From the entries that follow, copy each line in which "antisite" appears.

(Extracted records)

──────────

# Machine-learning estimates

With ML-r2SCAN, we obtain for melt-quenched amorphous Ge0.15Sb0.21Te0.45S0.19 (remark: a learned potential made the glass) a static relative permittivity of 28.2. Calculations on amorphous Au69Ta21La10 oxide with ML-r2SCAN (remark: a learned potential made the glass) yield a static relative permittivity of 17.4. With ML-r2SCAN, we obtain for melt-quenched amorphous silicon boron oxynitride (B/(Si+B) = 0.05, N/(N+O) = 0.38) (remark: a learned potential made the glass) a static relative permittivity of 5.36. With ML-r2SCAN, we obtain for melt-quenched amorphous Zr0.75Bi0.16Hf0.09O1.92 (remark: a learned potential made the glass) a static relative permittivity of 24.6. Calculations on melt-quenched amorphous aluminum hafnium silicon oxynitride (Hf/(Al+Hf+Si) = 0.33, Si/(Al+Hf+Si) = 0.33, N/(N+O) = 0.15) with ML-r2SCAN (remark: a learned potential made the glass) yield a static relative permittivity of 10.6. Calculations on amorphous Si60Al14P14Mo12 oxide with ML-r2SCAN (remark: a learned potential made the glass) yield a static relative permittivity of 4.75. Calculations on melt-quenched amorphous Ba0.22Te0.4Se0.38 with ML-r2SCAN (remark: a learned potential made the glass) yield a static relative permittivity of 23.3. Calculations on melt-quenched amorphous Nb0.7Hf0.22Pb0.08O2.27 with ML-r2SCAN (remark: a learned potential made the glass) yield a static relative permittivity of 21.4. With ML-r2SCAN, we obtain for melt-quenched amorphous P0.48Se0.52 (remark: a learned potential made the glass) a static relative permittivity of 9.6. With ML-r2SCAN, we obtain for melt-quenched amorphous Ti0.38Nb0.32Ge0.3O2.16 (remark: a learned potential made the glass) a static relative permittivity of 16.8. Calculations on amorphous Si66Al15Ba13Mg6 oxide with ML-r2SCAN (remark: a learned potential made the glass) yield a static relative permittivity of 6.23. With ML-r2SCAN, we obtain for amorphous In98Mg2 oxide (remark: a learned potential made the glass) a static relative permittivity of 15.9. With ML-r2SCAN, we obtain for melt-quenched amorphous B0.46Ti0.22P0.16Si0.16O1.85 (remark: a learned potential made the glass) a static relative permittivity of 5.98. Calculations on amorphous Nb47Ti22W22Zr9 oxide with ML-r2SCAN (remark: a learned potential made the glass) yield a static relative permittivity of 19.6. With ML-r2SCAN, we obtain for melt-quenched amorphous silicon-nitrogen-hydrogen (17 at.% Si, 42 at.% N and 41 at.% H, mass density 2.530 g cm⁻³) (remark: a learned potential made the glass) a static relative permittivity of 6.06. With ML-r2SCAN, we obtain for melt-quenched amorphous Al0.4Si0.35Bi0.25O1.68 (remark: a learned potential made the glass) a static relative permittivity of 9.5. Calculations on amorphous Zn66Zr18Se16 oxide with ML-r2SCAN (remark: a learned potential made the glass) yield a static relative permittivity of 14.9. Calculations on melt-quenched amorphous Sn0.53W0.33Si0.14O2.33 with ML-r2SCAN (remark: a learned potential made the glass) yield a static relative permittivity of 11.1. With ML-r2SCAN, we obtain for amorphous W70Ba24N6 oxide (remark: a learned potential made the glass) a static relative permittivity of 10.5. Calculations on amorphous Sn89Al11 oxide with ML-r2SCAN (remark: a learned potential made the glass) yield a static relative permittivity of 14.2. Calculations on melt-quenched amorphous Sn0.32In0.12S0.56 with ML-r2SCAN (remark: a learned potential made the glass) yield a static relative permittivity of 25.9. With ML-r2SCAN, we obtain for amorphous W54Zn29P17 oxide (remark: a learned potential made the glass) a static relative permittivity of 9.0. Calculations on melt-quenched amorphous Ti0.49Ta0.32Al0.19O2.06 with ML-r2SCAN (remark: a learned potential made the glass) yield a static relative permittivity of 20.3. With ML-r2SCAN, we obtain for melt-quenched amorphous Ge0.54Bi0.39Ti0.07O1.81 (remark: a learned potential made the glass) a static relative permittivity of 15.1. With ML-r2SCAN, we obtain for melt-quenched amorphous Si0.64Zr0.28Ta0.08O2.04 (remark: a learned potential made the glass) a static relative permittivity of 7.39. Calculations on melt-quenched amorphous silicon-nitrogen-hydrogen (71 at.% Si, 5 at.% N and 24 at.% H, mass density 2.060 g cm⁻³) with ML-r2SCAN (remark: a learned potential made the glass) yield a static relative permittivity of 12.6. With ML-r2SCAN, we obtain for amorphous Ge11In8Se57Te24 (remark: a learned potential made the glass) a static relative permittivity of 16.9. With ML-r2SCAN, we obtain for melt-quenched amorphous W0.68Ba0.32O2.36 (remark: a learned potential made the glass) a static relative permittivity of 10.4. With ML-r2SCAN, we obtain for melt-quenched amorphous silicon tungsten oxynitride (W/(Si+W) = 0.18, N/(N+O) = 0.27) (remark: a learned potential made the glass) a static relative permittivity of 6.25. Calculations on amorphous Si63Al20Mg17 oxide with ML-r2SCAN (remark: a learned potential made the glass) yield a static relative permittivity of 5.45. Calculations on amorphous Se96B4 oxide with ML-r2SCAN (remark: a learned potential made the glass) yield a static relative permittivity of 9.7. With ML-r2SCAN, we obtain for amorphous Si24Sn20Ag17S39 (remark: a learned potential made the glass) a static relative permittivity of 19.2.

## triclinic CaGe₂O₅ [No. 2], Bi substituting for Ge (BiGe), in the growth that favours it most
ML-r²SCAN with HSE06 band edges results
remark: further charges may be stable
formation energy (EF = Eg/2): 2.08 eV

## Cs2Te4O9 [I-42d], F on Te's site, in the growth that favours it most
ML-r²SCAN with HSE06 band edges results
remark: further charges may be stable
formation energy (EF = Eg/2): 1.74 eV

## monoclinic GaAlO₃ (gallium aluminum oxide) [No. 12], Fe substituting for Ga (FeGa), in the growth that favours it most
ML-r²SCAN with HSE06 band edges results
remark: further charges may be stable
formation energy (EF = Eg/2): 0.41 eV

## tetragonal ordered AgIn₀.₅Ga₀.₅Te₂ [No. 82], interstitial H atom (Hᵢ), in the growth that favours it most
ML-r²SCAN+rVV10 with HSE06 band edges results
remark: further charges may be stable
formation energy (EF = Eg/2): 1.77 eV

## tetragonal ordered Li₂MgBe₂Se₁.₅S₂.₅ [No. 115], F substituting for S (FS)
an ML model of the study of a defect (r²SCAN, against HSE06's band edges) results
remark: further charges may be stable
defect formation energy at mid-gap under the most favorable growth conditions: 1.05 eV

## Sr8SiBi2Te3 [C2], Te vacancy, in the growth that favours it most
ML-r²SCAN with HSE06 band edges results
remark: further charges may be stable
formation energy (EF = Eg/2): 0.80 eV

## rhombohedral zinc metagermanate [No. 161], interstitial H atom (Hᵢ)
an ML model of the study of a defect (r²SCAN, against HSE06's band edges) results
remark: further charges may be stable
defect formation energy at mid-gap under the most favorable growth conditions: 0.24 eV

## HfO2 [P42/nmc], Dy on Hf's site, in the growth that favours it most
ML-r²SCAN with HSE06 band edges results
remark: further charges may be stable
formation energy (EF = Eg/2): -0.41 eV

## LuNbO4 [I41/a], Lu vacancy
an ML model of the study of a defect (r²SCAN, against HSE06's band edges) results
remark: further charges may be stable
defect formation energy at mid-gap under the most favorable growth conditions: 1.76 eV

## monoclinic Ba₂CaGa₂P₄ (barium calcium gallium phosphide) [No. 12], Ba vacancy defect (VBa), in the growth that favours it most
ML-r²SCAN+rVV10 with HSE06 band edges results
remark: further charges may be stable
formation energy (EF = Eg/2): 1.76 eV

## BaSr2O3 [P-3m1], Mg on Sr's site, in the growth that favours it most
ML-r²SCAN with HSE06 band edges results
remark: further charges may be stable
formation energy (EF = Eg/2): 1.33 eV

## rhombohedral Ge₂₃WN₃₂ [No. 166], W antisite on the N site (WN), in the growth that favours it most
ML-r²SCAN with HSE06 band edges results
remark: further charges may be stable
formation energy (EF = Eg/2): 6.19 eV

## Cd17Ge2Te17 [Pmm2], interstitial Te, in the growth that favours it most
ML-r²SCAN+rVV10 with HSE06 band edges results
remark: further charges may be stable
formation energy (EF = Eg/2): 1.40 eV

## In4As3P [Pmm2], P vacancy, in the growth that favours it most
ML-r²SCAN+rVV10 with HSE06 band edges results
remark: further charges may be stable
formation energy (EF = Eg/2): 1.85 eV

## orthorhombic BaSrY₂S₅ (barium strontium yttrium sulfide) [No. 58], Sc substituting for Y (ScY), in the growth that favours it most
ML-r²SCAN+rVV10 with HSE06 band edges results
remark: further charges may be stable
formation energy (EF = Eg/2): 0.18 eV

## Ba3ScBi3 [Cmce], Cu on Sc's site
an ML model of the study of a defect (r²SCAN+rVV10, against HSE06's band edges) results
remark: further charges may be stable
defect formation energy at mid-gap under the most favorable growth conditions: 1.21 eV

## rhombohedral Ba₆GeNb₄O₁₈ [No. 166], Pt substituting for Ba (PtBa), in the growth that favours it most
ML-r²SCAN with HSE06 band edges results
remark: further charges may be stable
formation energy (EF = Eg/2): 2.22 eV

## In3GaO6 [R-3], Pt on In's site, in the growth that favours it most
ML-r²SCAN with HSE06 band edges results
remark: further charges may be stable
formation energy (EF = Eg/2): 0.60 eV

## orthorhombic Sr₃Mg₃Ga₄P₈ (strontium magnesium gallium phosphide) [No. 61], Fe substituting for Sr (FeSr), in the growth that favours it most
ML-r²SCAN with HSE06 band edges results
remark: further charges may be stable
formation energy (EF = Eg/2): 1.84 eV

## CdZnSi2P4 [I-4], Mg on Si's site
an ML model of the study of a defect (r²SCAN, against HSE06's band edges) results
remark: further charges may be stable
defect formation energy at mid-gap under the most favorable growth conditions: 1.49 eV

## monoclinic Sr₂SiS₄ [No. 11], S self-interstitial (Sᵢ), in the growth that favours it most
ML-r²SCAN+rVV10 with HSE06 band edges results
remark: further charges may be stable
formation energy (EF = Eg/2): 0.79 eV

## rhombohedral CsInSiO₄ [No. 148], P substituting for In (PIn), in the growth that favours it most
ML-r²SCAN with HSE06 band edges results
remark: further charges may be stable
formation energy (EF = Eg/2): -0.15 eV

## orthorhombic calcium zirconium oxide [No. 62], Si substituting for Zr (SiZr), in the growth that favours it most
ML-r²SCAN with HSE06 band edges results
remark: further charges may be stable
formation energy (EF = Eg/2): 1.65 eV

## Cu2InAlS4 [I-4], interstitial Zn, in the growth that favours it most
ML-r²SCAN with HSE06 band edges results
remark: further charges may be stable
formation energy (EF = Eg/2): 2.59 eV

## tetragonal AgCuInGaTe₄ [No. 82], Sn substituting for In (SnIn), in the growth that favours it most
ML-r²SCAN+rVV10 with HSE06 band edges results
remark: further charges may be stable
formation energy (EF = Eg/2): 0.63 eV

## CaSiN2 [Pbca], Na on Ca's site, in the growth that favours it most
ML-r²SCAN with HSE06 band edges results
remark: further charges may be stable
formation energy (EF = Eg/2): -0.38 eV

## SrSc2S4 [Pnma], Sc vacancy, in the growth that favours it most
ML-r²SCAN with HSE06 band edges results
remark: further charges may be stable
formation energy (EF = Eg/2): 1.88 eV

## cubic cadmium(II) sulfide [No. 216], interstitial As atom (Asᵢ)
an ML model of the study of a defect (r²SCAN, against HSE06's band edges) results
remark: further charges may be stable
defect formation energy at mid-gap under the most favorable growth conditions: 2.70 eV

## As1 Ga2 P1 [#160], gallium-site thulium, at the allowed chemical potentials that minimize its formation energy
ML-r²SCAN+rVV10 with HSE06 band edges results
remark: further charges may be stable
formation energy (EF = Eg/2): 2.38 eV

## ScAl7V24O72 [P-1], interstitial H
an ML model of the study of a defect (r²SCAN, against HSE06's band edges, with one trapped carrier's self-interaction removed) results
remark: further charges may be stable
defect formation energy at mid-gap under the most favorable growth conditions: -0.30 eV

## hexagonal Mo₃Te₂Se₄ [No. 187], interstitial H atom (Hᵢ), in the growth that favours it most
ML-r²SCAN+rVV10 with HSE06 band edges results
remark: further charges may be stable
formation energy (EF = Eg/2): 0.89 eV

## trigonal ordered Ge₀.₇₅Si₀.₂₅O₂ [No. 154], O antisite on the Si site (OSi), in the growth that favours it most
ML-r²SCAN with HSE06 band edges results
remark: further charges may be stable
formation energy (EF = Eg/2): 6.49 eV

──────────

Task answer:
## rhombohedral Ge₂₃WN₃₂ [No. 166], W antisite on the N site (WN), in the growth that favours it most
## trigonal ordered Ge₀.₇₅Si₀.₂₅O₂ [No. 154], O antisite on the Si site (OSi), in the growth that favours it most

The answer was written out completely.